> _Work request_:
In the records below, begin at the line that has "Task: estimate the ωB97M-V//PBE0-D3(BJ)" and stop after the line that has "Q: What does transition-state"; quote those lines verbatim and nothing more.

> _Extracted data_:
════════════════════

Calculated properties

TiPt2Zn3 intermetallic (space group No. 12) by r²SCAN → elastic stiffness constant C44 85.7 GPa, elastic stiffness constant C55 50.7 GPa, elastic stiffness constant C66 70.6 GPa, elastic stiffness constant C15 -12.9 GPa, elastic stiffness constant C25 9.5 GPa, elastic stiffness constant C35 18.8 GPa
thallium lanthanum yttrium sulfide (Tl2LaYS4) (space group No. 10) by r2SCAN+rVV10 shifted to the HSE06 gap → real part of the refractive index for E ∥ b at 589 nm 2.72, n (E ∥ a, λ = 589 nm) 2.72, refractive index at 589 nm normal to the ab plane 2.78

════════════════════

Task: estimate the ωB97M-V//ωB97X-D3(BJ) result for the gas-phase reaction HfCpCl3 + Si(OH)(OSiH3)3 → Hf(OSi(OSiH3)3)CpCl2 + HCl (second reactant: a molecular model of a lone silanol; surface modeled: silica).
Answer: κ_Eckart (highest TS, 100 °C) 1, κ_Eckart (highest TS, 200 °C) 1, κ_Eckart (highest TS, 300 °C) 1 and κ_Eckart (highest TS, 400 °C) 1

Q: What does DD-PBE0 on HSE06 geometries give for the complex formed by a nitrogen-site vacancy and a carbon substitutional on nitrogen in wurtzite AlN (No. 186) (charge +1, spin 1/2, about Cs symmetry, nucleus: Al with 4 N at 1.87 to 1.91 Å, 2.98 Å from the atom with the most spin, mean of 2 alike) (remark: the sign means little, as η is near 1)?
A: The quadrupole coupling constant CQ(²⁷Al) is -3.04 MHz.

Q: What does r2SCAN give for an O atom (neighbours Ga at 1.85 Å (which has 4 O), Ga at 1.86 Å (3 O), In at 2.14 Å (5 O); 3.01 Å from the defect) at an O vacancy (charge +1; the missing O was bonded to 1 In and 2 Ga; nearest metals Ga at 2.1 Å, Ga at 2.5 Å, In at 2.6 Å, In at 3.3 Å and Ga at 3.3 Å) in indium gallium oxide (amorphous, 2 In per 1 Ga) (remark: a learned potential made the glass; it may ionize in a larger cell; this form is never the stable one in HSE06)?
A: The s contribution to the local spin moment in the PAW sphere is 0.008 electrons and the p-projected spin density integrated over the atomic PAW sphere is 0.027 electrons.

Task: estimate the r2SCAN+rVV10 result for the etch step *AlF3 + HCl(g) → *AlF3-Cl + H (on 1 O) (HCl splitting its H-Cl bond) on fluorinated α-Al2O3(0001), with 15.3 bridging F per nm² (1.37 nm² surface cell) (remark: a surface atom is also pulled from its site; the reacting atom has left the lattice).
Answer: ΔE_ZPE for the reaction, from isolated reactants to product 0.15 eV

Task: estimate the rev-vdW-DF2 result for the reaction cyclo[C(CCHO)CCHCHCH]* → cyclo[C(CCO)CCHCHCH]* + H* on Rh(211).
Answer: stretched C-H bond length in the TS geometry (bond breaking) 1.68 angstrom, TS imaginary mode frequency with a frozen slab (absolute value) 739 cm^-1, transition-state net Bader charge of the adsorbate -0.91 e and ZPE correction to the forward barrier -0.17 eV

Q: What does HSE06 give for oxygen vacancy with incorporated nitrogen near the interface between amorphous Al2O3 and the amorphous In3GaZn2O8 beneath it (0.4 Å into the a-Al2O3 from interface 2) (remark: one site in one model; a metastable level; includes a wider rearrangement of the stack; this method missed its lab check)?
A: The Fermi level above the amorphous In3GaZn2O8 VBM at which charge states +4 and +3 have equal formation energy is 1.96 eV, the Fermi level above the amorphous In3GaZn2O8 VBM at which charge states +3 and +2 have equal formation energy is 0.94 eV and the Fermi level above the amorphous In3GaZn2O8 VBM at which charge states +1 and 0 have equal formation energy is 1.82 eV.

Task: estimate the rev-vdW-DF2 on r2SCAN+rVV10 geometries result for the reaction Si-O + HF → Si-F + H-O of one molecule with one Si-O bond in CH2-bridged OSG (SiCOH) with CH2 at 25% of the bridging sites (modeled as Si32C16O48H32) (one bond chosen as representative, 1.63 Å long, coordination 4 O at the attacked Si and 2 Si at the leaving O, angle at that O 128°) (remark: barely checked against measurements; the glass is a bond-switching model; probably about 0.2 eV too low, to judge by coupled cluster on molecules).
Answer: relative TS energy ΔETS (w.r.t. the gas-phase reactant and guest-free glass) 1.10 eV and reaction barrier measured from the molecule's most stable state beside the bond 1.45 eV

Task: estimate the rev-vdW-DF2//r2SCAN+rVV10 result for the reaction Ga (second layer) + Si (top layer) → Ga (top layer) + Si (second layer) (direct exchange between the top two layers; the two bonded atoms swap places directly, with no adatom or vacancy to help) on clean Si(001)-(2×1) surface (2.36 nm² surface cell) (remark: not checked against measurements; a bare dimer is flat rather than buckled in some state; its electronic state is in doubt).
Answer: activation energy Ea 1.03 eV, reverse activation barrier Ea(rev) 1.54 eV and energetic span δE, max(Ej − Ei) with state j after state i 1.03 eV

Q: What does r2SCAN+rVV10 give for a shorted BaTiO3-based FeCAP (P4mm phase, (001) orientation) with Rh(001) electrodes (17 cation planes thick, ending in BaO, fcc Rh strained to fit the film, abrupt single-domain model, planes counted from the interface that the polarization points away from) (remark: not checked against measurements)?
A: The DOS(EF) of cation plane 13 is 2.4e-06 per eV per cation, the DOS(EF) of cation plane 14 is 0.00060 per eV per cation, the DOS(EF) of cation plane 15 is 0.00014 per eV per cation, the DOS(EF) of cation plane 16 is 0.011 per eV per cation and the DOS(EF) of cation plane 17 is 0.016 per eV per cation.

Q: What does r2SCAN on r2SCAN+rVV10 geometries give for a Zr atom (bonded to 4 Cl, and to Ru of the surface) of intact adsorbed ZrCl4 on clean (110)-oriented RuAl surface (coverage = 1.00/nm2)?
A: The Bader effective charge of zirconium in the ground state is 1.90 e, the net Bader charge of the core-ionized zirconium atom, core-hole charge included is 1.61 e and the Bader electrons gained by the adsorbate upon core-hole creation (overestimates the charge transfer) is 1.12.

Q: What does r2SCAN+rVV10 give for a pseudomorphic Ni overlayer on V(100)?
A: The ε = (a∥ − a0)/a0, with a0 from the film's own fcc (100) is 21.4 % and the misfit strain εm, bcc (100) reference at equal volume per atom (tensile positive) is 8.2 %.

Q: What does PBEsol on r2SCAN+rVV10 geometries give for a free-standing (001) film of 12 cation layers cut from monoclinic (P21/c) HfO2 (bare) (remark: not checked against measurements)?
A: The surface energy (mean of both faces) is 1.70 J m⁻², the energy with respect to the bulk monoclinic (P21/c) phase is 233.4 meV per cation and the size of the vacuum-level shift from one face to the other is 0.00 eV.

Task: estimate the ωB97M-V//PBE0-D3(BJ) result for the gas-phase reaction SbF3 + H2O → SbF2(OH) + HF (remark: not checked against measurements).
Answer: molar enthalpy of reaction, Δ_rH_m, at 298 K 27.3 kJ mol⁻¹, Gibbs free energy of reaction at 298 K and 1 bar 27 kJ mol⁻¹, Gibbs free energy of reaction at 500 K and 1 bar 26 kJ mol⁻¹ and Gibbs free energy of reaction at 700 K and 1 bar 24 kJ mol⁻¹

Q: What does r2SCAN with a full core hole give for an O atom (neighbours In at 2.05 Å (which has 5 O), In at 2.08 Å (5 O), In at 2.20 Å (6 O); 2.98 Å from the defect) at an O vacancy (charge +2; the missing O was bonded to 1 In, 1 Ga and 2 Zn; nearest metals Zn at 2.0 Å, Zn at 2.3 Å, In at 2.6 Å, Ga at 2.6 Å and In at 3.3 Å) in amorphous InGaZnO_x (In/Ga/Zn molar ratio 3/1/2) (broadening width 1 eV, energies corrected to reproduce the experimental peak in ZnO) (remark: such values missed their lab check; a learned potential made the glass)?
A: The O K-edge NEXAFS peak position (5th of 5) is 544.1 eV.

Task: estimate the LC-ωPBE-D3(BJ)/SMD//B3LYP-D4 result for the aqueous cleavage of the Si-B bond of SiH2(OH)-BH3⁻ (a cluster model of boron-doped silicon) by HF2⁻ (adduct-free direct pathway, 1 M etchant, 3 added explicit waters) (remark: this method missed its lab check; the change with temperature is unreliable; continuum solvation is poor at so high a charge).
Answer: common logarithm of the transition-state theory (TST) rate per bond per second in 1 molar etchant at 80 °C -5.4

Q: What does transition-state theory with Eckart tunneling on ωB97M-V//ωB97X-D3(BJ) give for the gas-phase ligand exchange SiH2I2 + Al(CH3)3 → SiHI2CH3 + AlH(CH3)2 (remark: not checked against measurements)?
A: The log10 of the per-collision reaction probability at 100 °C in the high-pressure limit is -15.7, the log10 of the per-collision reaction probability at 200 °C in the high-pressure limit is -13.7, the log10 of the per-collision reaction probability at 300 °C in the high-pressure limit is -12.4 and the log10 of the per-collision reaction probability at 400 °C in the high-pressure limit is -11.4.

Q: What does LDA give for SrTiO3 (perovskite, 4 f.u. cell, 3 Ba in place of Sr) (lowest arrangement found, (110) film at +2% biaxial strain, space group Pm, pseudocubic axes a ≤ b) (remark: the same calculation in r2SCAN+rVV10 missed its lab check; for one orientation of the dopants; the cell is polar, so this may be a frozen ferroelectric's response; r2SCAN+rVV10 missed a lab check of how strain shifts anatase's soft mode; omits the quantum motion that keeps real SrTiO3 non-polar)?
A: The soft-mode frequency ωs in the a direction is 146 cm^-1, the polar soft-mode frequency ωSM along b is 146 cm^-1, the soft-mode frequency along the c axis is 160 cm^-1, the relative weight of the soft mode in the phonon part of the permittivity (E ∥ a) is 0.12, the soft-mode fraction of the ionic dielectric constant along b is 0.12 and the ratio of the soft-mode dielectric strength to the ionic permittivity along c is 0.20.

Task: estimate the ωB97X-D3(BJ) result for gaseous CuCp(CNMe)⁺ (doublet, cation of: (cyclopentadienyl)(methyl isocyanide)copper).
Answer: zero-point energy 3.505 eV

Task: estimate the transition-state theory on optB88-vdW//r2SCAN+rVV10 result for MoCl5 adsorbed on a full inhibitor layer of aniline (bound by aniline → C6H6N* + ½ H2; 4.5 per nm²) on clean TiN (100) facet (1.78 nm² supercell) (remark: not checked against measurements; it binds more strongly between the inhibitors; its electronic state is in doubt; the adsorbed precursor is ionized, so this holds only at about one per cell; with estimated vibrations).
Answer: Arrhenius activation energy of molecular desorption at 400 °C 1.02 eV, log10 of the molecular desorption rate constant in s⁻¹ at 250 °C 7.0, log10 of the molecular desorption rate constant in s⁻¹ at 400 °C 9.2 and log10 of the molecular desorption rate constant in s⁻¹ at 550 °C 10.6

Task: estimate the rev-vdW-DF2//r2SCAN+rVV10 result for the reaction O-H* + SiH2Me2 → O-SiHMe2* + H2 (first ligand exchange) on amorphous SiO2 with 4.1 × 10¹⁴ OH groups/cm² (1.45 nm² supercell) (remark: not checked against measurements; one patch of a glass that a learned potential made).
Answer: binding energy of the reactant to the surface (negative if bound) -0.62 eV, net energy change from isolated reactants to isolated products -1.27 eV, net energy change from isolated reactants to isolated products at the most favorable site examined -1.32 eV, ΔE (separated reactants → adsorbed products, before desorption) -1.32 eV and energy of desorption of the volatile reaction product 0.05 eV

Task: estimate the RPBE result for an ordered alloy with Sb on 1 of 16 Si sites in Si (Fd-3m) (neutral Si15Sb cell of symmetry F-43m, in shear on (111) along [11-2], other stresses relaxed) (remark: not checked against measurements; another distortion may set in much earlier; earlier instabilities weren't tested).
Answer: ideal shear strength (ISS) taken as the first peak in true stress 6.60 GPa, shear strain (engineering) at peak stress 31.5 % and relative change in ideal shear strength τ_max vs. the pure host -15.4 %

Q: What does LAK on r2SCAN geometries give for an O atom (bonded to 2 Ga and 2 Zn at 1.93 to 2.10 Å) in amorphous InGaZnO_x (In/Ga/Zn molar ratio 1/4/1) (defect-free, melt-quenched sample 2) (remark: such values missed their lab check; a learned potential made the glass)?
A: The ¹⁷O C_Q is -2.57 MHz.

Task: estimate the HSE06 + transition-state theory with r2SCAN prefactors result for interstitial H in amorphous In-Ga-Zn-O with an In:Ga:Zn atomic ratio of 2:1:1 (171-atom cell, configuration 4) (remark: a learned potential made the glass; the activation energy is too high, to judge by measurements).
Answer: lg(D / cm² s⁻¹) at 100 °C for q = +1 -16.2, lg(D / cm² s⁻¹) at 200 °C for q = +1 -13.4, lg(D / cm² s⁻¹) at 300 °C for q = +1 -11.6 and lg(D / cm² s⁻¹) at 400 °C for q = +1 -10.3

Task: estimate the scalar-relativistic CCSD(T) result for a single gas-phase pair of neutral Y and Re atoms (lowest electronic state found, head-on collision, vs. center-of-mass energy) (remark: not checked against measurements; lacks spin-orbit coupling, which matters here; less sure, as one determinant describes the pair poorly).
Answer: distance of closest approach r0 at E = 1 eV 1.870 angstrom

════════════════════

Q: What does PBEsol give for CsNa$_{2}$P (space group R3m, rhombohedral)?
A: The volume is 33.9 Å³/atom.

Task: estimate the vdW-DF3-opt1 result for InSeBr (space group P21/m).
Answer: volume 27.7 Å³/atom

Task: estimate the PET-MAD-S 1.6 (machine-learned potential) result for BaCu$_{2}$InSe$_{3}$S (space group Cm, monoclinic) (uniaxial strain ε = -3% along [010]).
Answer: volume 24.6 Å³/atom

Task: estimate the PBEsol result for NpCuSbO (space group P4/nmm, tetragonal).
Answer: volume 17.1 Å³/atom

════════════════════

> _Solution to this problem_:
Task: estimate the ωB97M-V//PBE0-D3(BJ) result for the gas-phase reaction SbF3 + H2O → SbF2(OH) + HF (remark: not checked against measurements).
Answer: molar enthalpy of reaction, Δ_rH_m, at 298 K 27.3 kJ mol⁻¹, Gibbs free energy of reaction at 298 K and 1 bar 27 kJ mol⁻¹, Gibbs free energy of reaction at 500 K and 1 bar 26 kJ mol⁻¹ and Gibbs free energy of reaction at 700 K and 1 bar 24 kJ mol⁻¹

Q: What does r2SCAN with a full core hole give for an O atom (neighbours In at 2.05 Å (which has 5 O), In at 2.08 Å (5 O), In at 2.20 Å (6 O); 2.98 Å from the defect) at an O vacancy (charge +2; the missing O was bonded to 1 In, 1 Ga and 2 Zn; nearest metals Zn at 2.0 Å, Zn at 2.3 Å, In at 2.6 Å, Ga at 2.6 Å and In at 3.3 Å) in amorphous InGaZnO_x (In/Ga/Zn molar ratio 3/1/2) (broadening width 1 eV, energies corrected to reproduce the experimental peak in ZnO) (remark: such values missed their lab check; a learned potential made the glass)?
A: The O K-edge NEXAFS peak position (5th of 5) is 544.1 eV.

Task: estimate the LC-ωPBE-D3(BJ)/SMD//B3LYP-D4 result for the aqueous cleavage of the Si-B bond of SiH2(OH)-BH3⁻ (a cluster model of boron-doped silicon) by HF2⁻ (adduct-free direct pathway, 1 M etchant, 3 added explicit waters) (remark: this method missed its lab check; the change with temperature is unreliable; continuum solvation is poor at so high a charge).
Answer: common logarithm of the transition-state theory (TST) rate per bond per second in 1 molar etchant at 80 °C -5.4

Q: What does transition-state theory with Eckart tunneling on ωB97M-V//ωB97X-D3(BJ) give for the gas-phase ligand exchange SiH2I2 + Al(CH3)3 → SiHI2CH3 + AlH(CH3)2 (remark: not checked against measurements)?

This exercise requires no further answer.